◆ **Assignment**
Out of the records below, copy all lines in which the word "interstitial" occurs.

------------------------------------------------------------

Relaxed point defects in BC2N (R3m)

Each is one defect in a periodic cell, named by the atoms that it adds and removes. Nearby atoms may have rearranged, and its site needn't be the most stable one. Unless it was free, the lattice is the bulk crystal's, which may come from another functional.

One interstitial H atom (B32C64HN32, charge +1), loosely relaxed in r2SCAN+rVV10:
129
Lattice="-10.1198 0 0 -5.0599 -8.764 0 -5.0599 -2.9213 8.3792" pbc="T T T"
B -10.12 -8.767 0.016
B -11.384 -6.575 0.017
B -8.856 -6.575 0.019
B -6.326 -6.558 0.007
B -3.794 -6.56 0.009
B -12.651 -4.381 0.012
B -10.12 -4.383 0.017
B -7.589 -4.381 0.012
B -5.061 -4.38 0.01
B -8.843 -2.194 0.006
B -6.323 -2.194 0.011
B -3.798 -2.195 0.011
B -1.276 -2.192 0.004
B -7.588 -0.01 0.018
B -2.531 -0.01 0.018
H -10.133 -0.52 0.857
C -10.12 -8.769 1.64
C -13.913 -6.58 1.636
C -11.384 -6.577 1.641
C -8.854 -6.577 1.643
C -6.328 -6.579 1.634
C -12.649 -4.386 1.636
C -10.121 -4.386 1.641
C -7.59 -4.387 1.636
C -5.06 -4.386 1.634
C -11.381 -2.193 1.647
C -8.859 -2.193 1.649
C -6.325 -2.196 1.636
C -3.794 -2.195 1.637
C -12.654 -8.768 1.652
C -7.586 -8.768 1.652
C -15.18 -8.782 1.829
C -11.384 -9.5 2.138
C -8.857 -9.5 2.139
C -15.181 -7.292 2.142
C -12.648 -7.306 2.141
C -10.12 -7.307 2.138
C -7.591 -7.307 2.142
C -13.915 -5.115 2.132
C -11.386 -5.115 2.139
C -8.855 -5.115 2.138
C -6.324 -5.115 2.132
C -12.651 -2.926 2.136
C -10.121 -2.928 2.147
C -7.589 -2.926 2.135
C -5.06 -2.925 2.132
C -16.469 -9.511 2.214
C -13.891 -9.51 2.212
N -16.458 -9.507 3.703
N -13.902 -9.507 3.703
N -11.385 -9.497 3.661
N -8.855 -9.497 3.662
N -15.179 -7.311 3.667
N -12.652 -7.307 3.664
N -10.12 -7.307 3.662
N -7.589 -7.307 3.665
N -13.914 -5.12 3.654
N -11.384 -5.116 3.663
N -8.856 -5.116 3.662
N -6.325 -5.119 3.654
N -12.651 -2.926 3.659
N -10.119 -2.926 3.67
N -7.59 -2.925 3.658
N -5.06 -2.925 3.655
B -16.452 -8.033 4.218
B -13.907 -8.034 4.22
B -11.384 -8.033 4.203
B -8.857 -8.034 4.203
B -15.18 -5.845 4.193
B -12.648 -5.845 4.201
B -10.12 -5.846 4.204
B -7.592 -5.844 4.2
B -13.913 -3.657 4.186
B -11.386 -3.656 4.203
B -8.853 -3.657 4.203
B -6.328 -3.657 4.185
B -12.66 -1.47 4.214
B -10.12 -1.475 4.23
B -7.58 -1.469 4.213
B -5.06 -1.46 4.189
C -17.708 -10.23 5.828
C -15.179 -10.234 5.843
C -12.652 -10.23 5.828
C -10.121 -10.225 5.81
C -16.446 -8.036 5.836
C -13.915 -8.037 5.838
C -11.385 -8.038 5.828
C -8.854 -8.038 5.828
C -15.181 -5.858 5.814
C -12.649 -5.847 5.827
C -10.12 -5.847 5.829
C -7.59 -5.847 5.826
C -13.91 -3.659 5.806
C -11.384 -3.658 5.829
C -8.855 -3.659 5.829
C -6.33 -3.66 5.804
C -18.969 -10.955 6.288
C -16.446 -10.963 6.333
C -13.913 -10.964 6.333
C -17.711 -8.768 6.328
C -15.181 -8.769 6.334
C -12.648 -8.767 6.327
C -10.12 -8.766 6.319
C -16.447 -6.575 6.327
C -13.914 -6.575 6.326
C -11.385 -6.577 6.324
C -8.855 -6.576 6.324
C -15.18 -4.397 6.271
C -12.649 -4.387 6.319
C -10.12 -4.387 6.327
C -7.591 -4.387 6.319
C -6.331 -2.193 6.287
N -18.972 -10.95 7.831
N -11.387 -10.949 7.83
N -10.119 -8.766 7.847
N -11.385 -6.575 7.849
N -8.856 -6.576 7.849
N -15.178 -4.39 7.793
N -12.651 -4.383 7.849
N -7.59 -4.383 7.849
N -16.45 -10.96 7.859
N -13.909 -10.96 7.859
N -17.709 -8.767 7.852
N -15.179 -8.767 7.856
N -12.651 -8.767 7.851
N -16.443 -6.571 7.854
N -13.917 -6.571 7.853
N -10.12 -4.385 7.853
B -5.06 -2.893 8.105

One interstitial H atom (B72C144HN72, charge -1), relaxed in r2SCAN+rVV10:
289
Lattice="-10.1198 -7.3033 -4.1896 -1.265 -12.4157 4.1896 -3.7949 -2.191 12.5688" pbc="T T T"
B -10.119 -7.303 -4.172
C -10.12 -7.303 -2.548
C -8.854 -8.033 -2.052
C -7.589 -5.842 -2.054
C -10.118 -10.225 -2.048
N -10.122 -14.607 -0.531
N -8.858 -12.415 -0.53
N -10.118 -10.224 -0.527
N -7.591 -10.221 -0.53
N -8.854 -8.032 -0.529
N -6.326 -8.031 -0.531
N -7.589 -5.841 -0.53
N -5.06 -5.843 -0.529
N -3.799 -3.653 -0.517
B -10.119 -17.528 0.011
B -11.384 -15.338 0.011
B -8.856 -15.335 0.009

------------------------------------------------------------

◆ **Expected output**
One interstitial H atom (B32C64HN32, charge +1), loosely relaxed in r2SCAN+rVV10:
One interstitial H atom (B72C144HN72, charge -1), relaxed in r2SCAN+rVV10:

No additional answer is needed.